What is needed: Some entries follow. Reproduce exactly the lines starting at the one with "Answer: FM stabilisation" and stopping after the one with "is 148 GPa.".

Input data:
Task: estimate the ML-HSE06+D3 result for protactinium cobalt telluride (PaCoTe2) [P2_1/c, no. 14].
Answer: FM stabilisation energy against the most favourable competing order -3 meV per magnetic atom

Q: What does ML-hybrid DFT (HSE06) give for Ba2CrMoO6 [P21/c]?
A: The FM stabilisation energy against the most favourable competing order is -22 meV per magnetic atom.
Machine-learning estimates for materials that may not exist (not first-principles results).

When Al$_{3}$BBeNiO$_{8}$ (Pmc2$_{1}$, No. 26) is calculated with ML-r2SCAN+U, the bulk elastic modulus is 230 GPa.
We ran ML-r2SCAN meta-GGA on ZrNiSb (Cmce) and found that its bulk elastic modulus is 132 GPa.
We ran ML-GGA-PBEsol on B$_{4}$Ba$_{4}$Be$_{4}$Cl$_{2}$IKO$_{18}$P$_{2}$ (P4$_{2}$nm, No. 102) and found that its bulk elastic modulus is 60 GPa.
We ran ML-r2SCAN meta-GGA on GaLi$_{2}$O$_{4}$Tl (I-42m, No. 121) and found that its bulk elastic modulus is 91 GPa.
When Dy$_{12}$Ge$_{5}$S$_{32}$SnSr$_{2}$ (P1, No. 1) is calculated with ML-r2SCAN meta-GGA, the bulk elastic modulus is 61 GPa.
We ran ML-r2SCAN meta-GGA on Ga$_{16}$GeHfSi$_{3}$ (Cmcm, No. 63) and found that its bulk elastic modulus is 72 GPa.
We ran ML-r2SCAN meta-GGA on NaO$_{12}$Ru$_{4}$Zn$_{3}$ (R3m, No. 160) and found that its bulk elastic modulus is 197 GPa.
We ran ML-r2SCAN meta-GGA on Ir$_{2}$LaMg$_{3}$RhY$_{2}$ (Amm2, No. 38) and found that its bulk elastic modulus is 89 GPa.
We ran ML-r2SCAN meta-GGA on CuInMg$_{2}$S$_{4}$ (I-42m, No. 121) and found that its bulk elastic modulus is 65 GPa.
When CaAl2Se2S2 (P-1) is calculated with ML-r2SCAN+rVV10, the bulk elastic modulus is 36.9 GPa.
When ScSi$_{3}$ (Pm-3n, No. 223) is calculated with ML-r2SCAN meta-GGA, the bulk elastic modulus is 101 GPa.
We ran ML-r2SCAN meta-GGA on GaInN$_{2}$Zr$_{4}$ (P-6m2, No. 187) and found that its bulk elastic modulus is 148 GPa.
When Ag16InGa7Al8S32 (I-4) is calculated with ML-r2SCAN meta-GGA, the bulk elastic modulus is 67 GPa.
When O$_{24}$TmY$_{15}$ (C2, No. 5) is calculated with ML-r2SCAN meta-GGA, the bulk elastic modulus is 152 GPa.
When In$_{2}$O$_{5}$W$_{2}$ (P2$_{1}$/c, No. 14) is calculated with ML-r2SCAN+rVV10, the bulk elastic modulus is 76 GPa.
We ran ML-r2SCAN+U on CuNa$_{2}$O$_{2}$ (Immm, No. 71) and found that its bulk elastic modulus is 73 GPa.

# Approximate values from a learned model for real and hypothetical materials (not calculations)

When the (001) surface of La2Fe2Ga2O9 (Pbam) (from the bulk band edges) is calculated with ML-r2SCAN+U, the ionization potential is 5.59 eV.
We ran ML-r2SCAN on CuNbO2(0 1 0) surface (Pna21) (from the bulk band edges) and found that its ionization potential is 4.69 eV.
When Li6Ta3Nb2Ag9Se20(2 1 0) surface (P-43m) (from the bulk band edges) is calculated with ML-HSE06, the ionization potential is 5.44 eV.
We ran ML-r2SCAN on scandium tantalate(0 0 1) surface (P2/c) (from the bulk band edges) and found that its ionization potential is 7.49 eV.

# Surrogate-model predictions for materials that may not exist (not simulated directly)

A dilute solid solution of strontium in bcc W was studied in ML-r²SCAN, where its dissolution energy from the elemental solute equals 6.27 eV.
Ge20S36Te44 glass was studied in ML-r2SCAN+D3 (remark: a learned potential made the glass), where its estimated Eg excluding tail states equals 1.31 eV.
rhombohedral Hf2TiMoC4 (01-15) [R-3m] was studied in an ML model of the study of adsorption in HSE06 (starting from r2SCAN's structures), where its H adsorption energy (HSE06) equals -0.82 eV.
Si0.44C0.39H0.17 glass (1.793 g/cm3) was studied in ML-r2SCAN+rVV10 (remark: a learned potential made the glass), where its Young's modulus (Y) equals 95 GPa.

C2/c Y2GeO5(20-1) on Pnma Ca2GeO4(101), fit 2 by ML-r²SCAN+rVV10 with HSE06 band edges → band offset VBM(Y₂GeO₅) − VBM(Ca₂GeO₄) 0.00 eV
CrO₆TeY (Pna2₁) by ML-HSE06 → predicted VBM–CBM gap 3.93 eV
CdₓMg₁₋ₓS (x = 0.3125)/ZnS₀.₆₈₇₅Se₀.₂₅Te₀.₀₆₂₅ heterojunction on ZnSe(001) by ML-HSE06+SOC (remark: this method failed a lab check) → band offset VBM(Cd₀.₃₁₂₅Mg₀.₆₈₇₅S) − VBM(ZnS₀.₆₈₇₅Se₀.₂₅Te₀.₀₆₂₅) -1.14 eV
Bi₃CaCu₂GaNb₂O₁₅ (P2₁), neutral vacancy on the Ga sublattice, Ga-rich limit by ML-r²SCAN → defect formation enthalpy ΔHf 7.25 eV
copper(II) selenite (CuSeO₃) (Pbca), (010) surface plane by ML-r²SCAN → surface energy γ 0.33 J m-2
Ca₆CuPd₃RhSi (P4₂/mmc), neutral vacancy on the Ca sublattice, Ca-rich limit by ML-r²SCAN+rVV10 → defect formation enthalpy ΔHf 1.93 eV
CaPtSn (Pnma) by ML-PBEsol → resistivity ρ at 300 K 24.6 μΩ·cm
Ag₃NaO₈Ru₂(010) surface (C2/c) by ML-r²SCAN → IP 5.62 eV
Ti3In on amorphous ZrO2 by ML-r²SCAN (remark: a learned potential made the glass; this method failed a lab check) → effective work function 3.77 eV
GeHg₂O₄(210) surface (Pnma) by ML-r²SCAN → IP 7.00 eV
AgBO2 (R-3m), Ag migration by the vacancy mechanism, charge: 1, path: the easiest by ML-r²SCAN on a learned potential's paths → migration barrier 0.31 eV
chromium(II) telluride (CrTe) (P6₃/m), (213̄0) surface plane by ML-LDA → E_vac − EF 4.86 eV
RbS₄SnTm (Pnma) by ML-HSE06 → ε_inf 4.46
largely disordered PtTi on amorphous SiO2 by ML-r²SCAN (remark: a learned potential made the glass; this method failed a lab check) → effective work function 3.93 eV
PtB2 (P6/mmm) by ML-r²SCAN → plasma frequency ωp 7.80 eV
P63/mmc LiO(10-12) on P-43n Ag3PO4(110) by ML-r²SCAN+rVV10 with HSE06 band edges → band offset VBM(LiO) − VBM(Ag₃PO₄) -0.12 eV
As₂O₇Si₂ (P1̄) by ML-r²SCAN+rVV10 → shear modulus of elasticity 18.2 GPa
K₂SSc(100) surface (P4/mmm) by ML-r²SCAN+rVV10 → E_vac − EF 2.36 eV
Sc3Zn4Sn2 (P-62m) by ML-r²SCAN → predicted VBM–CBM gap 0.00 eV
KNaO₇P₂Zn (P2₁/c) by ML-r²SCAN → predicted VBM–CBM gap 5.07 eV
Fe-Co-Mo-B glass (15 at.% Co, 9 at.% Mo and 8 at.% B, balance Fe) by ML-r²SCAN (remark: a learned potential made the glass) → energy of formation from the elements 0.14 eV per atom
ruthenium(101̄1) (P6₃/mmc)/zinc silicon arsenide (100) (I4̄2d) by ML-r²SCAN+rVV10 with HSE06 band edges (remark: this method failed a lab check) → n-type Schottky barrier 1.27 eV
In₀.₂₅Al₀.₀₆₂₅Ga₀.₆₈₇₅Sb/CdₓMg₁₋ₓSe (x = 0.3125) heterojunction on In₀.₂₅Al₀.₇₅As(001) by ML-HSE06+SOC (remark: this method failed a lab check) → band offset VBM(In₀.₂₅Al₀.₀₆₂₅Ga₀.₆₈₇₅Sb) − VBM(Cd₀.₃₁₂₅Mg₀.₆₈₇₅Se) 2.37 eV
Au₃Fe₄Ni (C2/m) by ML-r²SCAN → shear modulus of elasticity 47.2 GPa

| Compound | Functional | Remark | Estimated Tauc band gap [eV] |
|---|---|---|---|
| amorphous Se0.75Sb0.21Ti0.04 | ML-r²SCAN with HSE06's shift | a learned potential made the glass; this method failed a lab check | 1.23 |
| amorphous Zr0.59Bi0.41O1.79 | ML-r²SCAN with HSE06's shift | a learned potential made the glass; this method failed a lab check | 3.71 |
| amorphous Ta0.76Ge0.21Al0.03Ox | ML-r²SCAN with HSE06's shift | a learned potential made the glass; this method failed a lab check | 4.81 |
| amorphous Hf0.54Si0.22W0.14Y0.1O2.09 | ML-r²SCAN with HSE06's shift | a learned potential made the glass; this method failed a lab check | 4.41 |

Your response:
Answer: FM stabilisation energy against the most favourable competing order -3 meV per magnetic atom

Q: What does ML-hybrid DFT (HSE06) give for Ba2CrMoO6 [P21/c]?
A: The FM stabilisation energy against the most favourable competing order is -22 meV per magnetic atom.
Machine-learning estimates for materials that may not exist (not first-principles results).

When Al$_{3}$BBeNiO$_{8}$ (Pmc2$_{1}$, No. 26) is calculated with ML-r2SCAN+U, the bulk elastic modulus is 230 GPa.
We ran ML-r2SCAN meta-GGA on ZrNiSb (Cmce) and found that its bulk elastic modulus is 132 GPa.
We ran ML-GGA-PBEsol on B$_{4}$Ba$_{4}$Be$_{4}$Cl$_{2}$IKO$_{18}$P$_{2}$ (P4$_{2}$nm, No. 102) and found that its bulk elastic modulus is 60 GPa.
We ran ML-r2SCAN meta-GGA on GaLi$_{2}$O$_{4}$Tl (I-42m, No. 121) and found that its bulk elastic modulus is 91 GPa.
When Dy$_{12}$Ge$_{5}$S$_{32}$SnSr$_{2}$ (P1, No. 1) is calculated with ML-r2SCAN meta-GGA, the bulk elastic modulus is 61 GPa.
We ran ML-r2SCAN meta-GGA on Ga$_{16}$GeHfSi$_{3}$ (Cmcm, No. 63) and found that its bulk elastic modulus is 72 GPa.
We ran ML-r2SCAN meta-GGA on NaO$_{12}$Ru$_{4}$Zn$_{3}$ (R3m, No. 160) and found that its bulk elastic modulus is 197 GPa.
We ran ML-r2SCAN meta-GGA on Ir$_{2}$LaMg$_{3}$RhY$_{2}$ (Amm2, No. 38) and found that its bulk elastic modulus is 89 GPa.
We ran ML-r2SCAN meta-GGA on CuInMg$_{2}$S$_{4}$ (I-42m, No. 121) and found that its bulk elastic modulus is 65 GPa.
When CaAl2Se2S2 (P-1) is calculated with ML-r2SCAN+rVV10, the bulk elastic modulus is 36.9 GPa.
When ScSi$_{3}$ (Pm-3n, No. 223) is calculated with ML-r2SCAN meta-GGA, the bulk elastic modulus is 101 GPa.
We ran ML-r2SCAN meta-GGA on GaInN$_{2}$Zr$_{4}$ (P-6m2, No. 187) and found that its bulk elastic modulus is 148 GPa.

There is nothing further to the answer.